__Task description__: Only the lines from the one containing "Ta2VMo [Fm-3m] |" through the one containing "TiNi2Al3 [P4/mmm] |" should be printed, exactly as they appear below, with both ends included.
= Beginning of Section =
First-principles data

At the PET-MAD-S 1.6 (machine-learned potential) level, BaCaSeTe (R3m) shows a bulk modulus B of 40 GPa. According to SevenNet-l3i5 (machine-learned potential), cubic K2 P1 Rb1 (#221) has a bulk modulus B of 9 GPa. At the MACE-MPA-0 (machine-learned potential) level, orthorhombic Bi1 Cd1 In1 (#62) shows a bulk modulus B of 34 GPa. At the HSE06 level, monoclinic Ba2 Cu1 Pt1 (#11) shows a bulk modulus B of 24 GPa. According to SevenNet-0 (machine-learned potential), rhombohedral Cd1 F6 Ir1 (#148) (lattice parameters set to HgIrF6 values) has a bulk modulus B of 12 GPa. According to PBEsol, tetragonal Ca2 Lu1 P3 Pd7 (#119) has a bulk modulus B of 132 GPa. At the MACE-MPA-0 (machine-learned potential) level, trigonal Ni2 Pd1 (#164) shows a bulk modulus B of 189 GPa. At the r2SCAN level, NaSe (Cmce) (remark: doubtful: it relaxed to a cell whose proportions differ from the given one's by over 8%) shows a bulk modulus B of 20 GPa. According to LDA, tetragonal Cr1 Pt6 Y1 (#123) has a bulk modulus B of 241 GPa. At the PET-OMat-S (machine-learned potential) level, A15 Zr3Sn shows a bulk modulus B of 95 GPa. According to PBEsol, tetragonal Co1 Fe2 Ni4 Pt1 (#123) has a bulk modulus B of 225 GPa. At the WC level, cubic Fe2 Sn1 Zr1 (#225) shows a bulk modulus B of 190 GPa. According to PET-OMat-S (machine-learned potential), rhombohedral Na1 Rh1 S2 (#166) has a bulk modulus B of 66 GPa. At the PET-MAD-S 1.6 (machine-learned potential) level, ScPd6Si2 (P-62m) shows a bulk modulus B of 152 GPa. At the PBEsol level, tetragonal Fe1 Lu4 Mg3 (#123) shows a bulk modulus B of 55 GPa. According to GFN1-xTB (tight binding), tetragonal Cd1 Cu2 I4 (#121) has a bulk modulus B of 20 GPa. According to r2SCAN, cubic Au1 Ca1 Cd1 La1 (#216) has a bulk modulus B of 54 GPa. According to PET-OMAD-S (machine-learned potential), GeHf5N8 (F-43m) has a bulk modulus B of 219 GPa. According to SevenNet-0 (machine-learned potential), tetragonal Ni1 Ta4 (#87) (remark: doubtful: it relaxed to a cell whose proportions differ from the given one's by over 8%) has a bulk modulus B of 202 GPa. At the HSE06 level, rhombohedral Cu1 Hf3 Pt1 Zr3 (#146) shows a bulk modulus B of 128 GPa. At the BEEF-vdW level, orthorhombic Cs2 O2 Pd1 (#71) shows a bulk modulus B of 44 GPa. According to PBEsol, tetragonal H5 In1 Rb2 (#123) (lattice parameters set to K2InH5 values) has a bulk modulus B of 25 GPa. At the LDA level, rhombohedral As2 Y3 (#166) shows a bulk modulus B of 63 GPa. At the r2SCAN level, cubic Mo1 Ta1 W2 (#225) shows a bulk modulus B of 279 GPa. According to MACE-MPA-0 (machine-learned potential), hexagonal Hf1 O1 Sc2 (#194) has a bulk modulus B of 119 GPa. According to HSE06, LaMnAl6 (P4/mmm) (remark: doubtful) has a bulk modulus B of 71 GPa. At the BEEF-vdW level, rhombohedral Cs1 Rh1 S2 (#160) shows a bulk modulus B of 59 GPa. According to MACE-MPA-0 (machine-learned potential), monoclinic S1 Se1 Te4 Zn6 (#8) has a bulk modulus B of 22 GPa. At the PET-MAD-S 1.6 (machine-learned potential) level, monoclinic As1 Cu1 Li2 S4 (#7) shows a bulk modulus B of 43 GPa. At the MACE-MPA-0 (machine-learned potential) level, TiPtCoCu (Pmmm) shows a bulk modulus B of 202 GPa. At the r2SCAN level, rhombohedral Cu1 F6 Y1 (#148) shows a bulk modulus B of 25 GPa. According to r2SCAN, trigonal Be2 Ca3 Cu2 P4 (#164) has a bulk modulus B of 83 GPa.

First-principles data

At the GGA-PBEsol level, ZrRhAg2 in I4/mmm, #139 shows a stiffness matrix element C13 of 111.8 GPa, a stiffness matrix element C33 of 217.4 GPa, a stiffness matrix element C44 of 78.37 GPa, a Voigt-Reuss-Hill Poisson ratio ν_VRH of 0.338, a longitudinal sound speed in the polycrystalline material of 4.835 km s⁻¹ and an aggregate shear-wave velocity V_S of 2.390 km s⁻¹. According to TM, a neutral Zr-on-Ti antisite in ZrTiTe4 in P2/m (24-atom cell, from the pure elements) (remark: doubtful: it includes the strain energy of another functional's geometry) has a formation energy E_f of -0.7 eV.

First-principles data

Formula; Symmetry; System; Method; Result
Fe₃Co₂Ni₅; P3m1; -; EAM (force field); softest optical mode frequency at q = 0 (negative if unstable) 35.37 cm-1
Au2Pb; Fd-3m; -1% biaxial strain in the (001) plane; PBEsol; softest optical mode frequency at q = 0 (negative if unstable) -28.79 cm-1
Sn₇S₅Se₂; C2/m; -; MACE-MPA-0 (machine-learned potential); softest optical mode frequency at q = 0 (negative if unstable) -41.58 cm-1
YTiPt₆; P4/mmm; -; HSE03; softest optical mode frequency at q = 0 (negative if unstable) 83.71 cm-1
AuAlTeSe; P4mm; -; SevenNet-l3i5 (machine-learned potential); softest optical mode frequency at q = 0 (negative if unstable) -79.34 cm-1
Hf₂CrSi₂; C2/m; -; PET-OMat-S (machine-learned potential); softest optical mode frequency at q = 0 (negative if unstable) 87.44 cm-1
C₁₀H₄Br₂N₄S₄; P2₁/c; -; rVV10; softest optical mode frequency at q = 0 (negative if unstable) 29.65 cm-1
SrPbZrVO₆; F-43m; -; PET-OMat-S (machine-learned potential); softest optical mode frequency at q = 0 (negative if unstable) -120.0 cm-1
C₁₀H₂₂MnN₄O₁₆P₄; P-1; at a pressure of 5 GPa; r2SCAN+rVV10; softest optical mode frequency at q = 0 (negative if unstable) 65.17 cm-1
La₂AlO₂; I4/mmm; -; MACE-MPA-0 (machine-learned potential); softest optical mode frequency at q = 0 (negative if unstable) 48.62 cm-1
Ga3Y4BN8; P3m1; -; PET-OMat-S (machine-learned potential); softest optical mode frequency at q = 0 (negative if unstable) -327.4 cm-1
Bi3TiAl2O9; P-3m1; -; MACE-MPA-0 (machine-learned potential); softest optical mode frequency at q = 0 (negative if unstable) -138.6 cm-1
Al₃PAs₂; P-3m1; -; GFN1-xTB (tight binding); softest optical mode frequency at q = 0 (negative if unstable) 100.9 cm-1
Sr₂SiCN₄; C2/m; -; PBEsol; "softest optical mode frequency at q = 0 (negative if unstable) 104.1 cm-1; average high-frequency dielectric constant 4.019; orientationally averaged refractive index in the long-wavelength limit 2.005"
Ni₃Mo₂Al; P4/mmm; -; HSE06; softest optical mode frequency at q = 0 (negative if unstable) 109.5 cm-1
Fe₄Pt₃Mn; C2/m; -; PET-OMat-S (machine-learned potential); softest optical mode frequency at q = 0 (negative if unstable) 85.59 cm-1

Computed values

[DFT (r2SCAN)] Al₃B₅N₈ (Cm), +1% uniaxial strain along [100]: V/N = 7.6 Å3/atom
[PET-OMat-S (machine-learned potential)] PtCo₃SiS₂ (R3̄m): V/N = 13.4 Å3/atom
[DFT (r2SCAN)] Cu₂ZnZrSe₄ (I4̄2m): V/N = 23.1 Å3/atom
[DFT-PBE] CdZnO2 (R-3m): V/N = 11.9 Å3/atom
[DFT-PBE] TiTaO₄ (I4̄m2), -1.5% uniaxial strain along [100]: V/N = 12.7 Å3/atom
[MACE-MPA-0 (machine-learned potential)] ordered Ba₀.₅Sr₀.₅TiO₃ (Fm3̄m), -1.5% biaxial strain in the (111) plane: V/N = 12.4 Å3/atom
[DFT (r2SCAN)] ordered Ta₀.₅Nb₀.₅Ru₃ (P4/mmm): V/N = 14.6 Å3/atom
[PET-MAD-S 1.6 (machine-learned potential)] Li₂Sr₂Mg₂O₅ (P3̄m1): V/N = 11.7 Å3/atom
Computed values

ScAgGa [C2/m] | DFT (r2SCAN) | unscreened plasma energy of free electrons 4.12 eV | least unscreened plasma energy over polarisations 3.58 eV | lowest plasmon 12.85 eV | plasmonic quality −ε1/ε2 at 633 nm 0.16 | sunlight absorbed by an opaque piece 44 % | daylight through a 10 nm film 35 %
Ta2VMo [Fm-3m] | DFT (r2SCAN) | unscreened plasma energy of free electrons 5.09 eV | lowest plasmon 14.87 eV | sunlight absorbed by an opaque piece 39 % | daylight through a 10 nm film 24 % | mean interband ε2 from 800 to 2500 nm 46
LaAl2Ge2 [I4/mmm] | DFT (r2SCAN) | unscreened plasma energy of free electrons 4.94 eV | least unscreened plasma energy over polarisations 4.08 eV | lowest plasmon 14.24 eV | sunlight absorbed by an opaque piece 41 % | daylight through a 10 nm film 15 % | width of hyperbolic range 0.00 eV
TiNi2Al3 [P4/mmm] | DFT (r2SCAN) | unscreened plasma energy of free electrons 4.37 eV | least unscreened plasma energy over polarisations 4.06 eV | lowest plasmon 17.75 eV | plasmonic quality −ε1/ε2 at 633 nm 0.14 | sunlight absorbed by an opaque piece 42 % | daylight through a 10 nm film 28 %
PdCu2Al4 [I4/mmm] | DFT (r2SCAN) | unscreened plasma energy of free electrons 6.75 eV | least unscreened plasma energy over polarisations 6.63 eV | lowest plasmon 16.28 eV | sunlight absorbed by an opaque piece 34 % | daylight through a 10 nm film 15 % | width of hyperbolic range 0.00 eV
Y2Pt2Bi [P4/mbm] | DFT (r2SCAN) | unscreened plasma energy of free electrons 4.76 eV | least unscreened plasma energy over polarisations 3.69 eV | lowest plasmon 10.12 eV | plasmonic quality −ε1/ε2 at 633 nm 0.34 | sunlight absorbed by an opaque piece 38 % | daylight through a 10 nm film 25 %
Ca3MgPd4 [P4/mmm] | DFT (r2SCAN) | unscreened plasma energy of free electrons 5.10 eV | least unscreened plasma energy over polarisations 4.80 eV | lowest plasmon 9.38 eV | plasmonic quality −ε1/ε2 at 633 nm 1.3 | sunlight absorbed by an opaque piece 29 % | daylight through a 10 nm film 48 %
ScTaRh2 [P4/mmm] | DFT (r2SCAN) | unscreened plasma energy of free electrons 5.54 eV | least unscreened plasma energy over polarisations 5.05 eV | lowest plasmon 12.48 eV | plasmonic quality −ε1/ε2 at 633 nm 0.05 | sunlight absorbed by an opaque piece 40 % | daylight through a 10 nm film 27 %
= End of Section =
__Your response__:
Ta2VMo [Fm-3m] | DFT (r2SCAN) | unscreened plasma energy of free electrons 5.09 eV | lowest plasmon 14.87 eV | sunlight absorbed by an opaque piece 39 % | daylight through a 10 nm film 24 % | mean interband ε2 from 800 to 2500 nm 46
LaAl2Ge2 [I4/mmm] | DFT (r2SCAN) | unscreened plasma energy of free electrons 4.94 eV | least unscreened plasma energy over polarisations 4.08 eV | lowest plasmon 14.24 eV | sunlight absorbed by an opaque piece 41 % | daylight through a 10 nm film 15 % | width of hyperbolic range 0.00 eV
TiNi2Al3 [P4/mmm] | DFT (r2SCAN) | unscreened plasma energy of free electrons 4.37 eV | least unscreened plasma energy over polarisations 4.06 eV | lowest plasmon 17.75 eV | plasmonic quality −ε1/ε2 at 633 nm 0.14 | sunlight absorbed by an opaque piece 42 % | daylight through a 10 nm film 28 %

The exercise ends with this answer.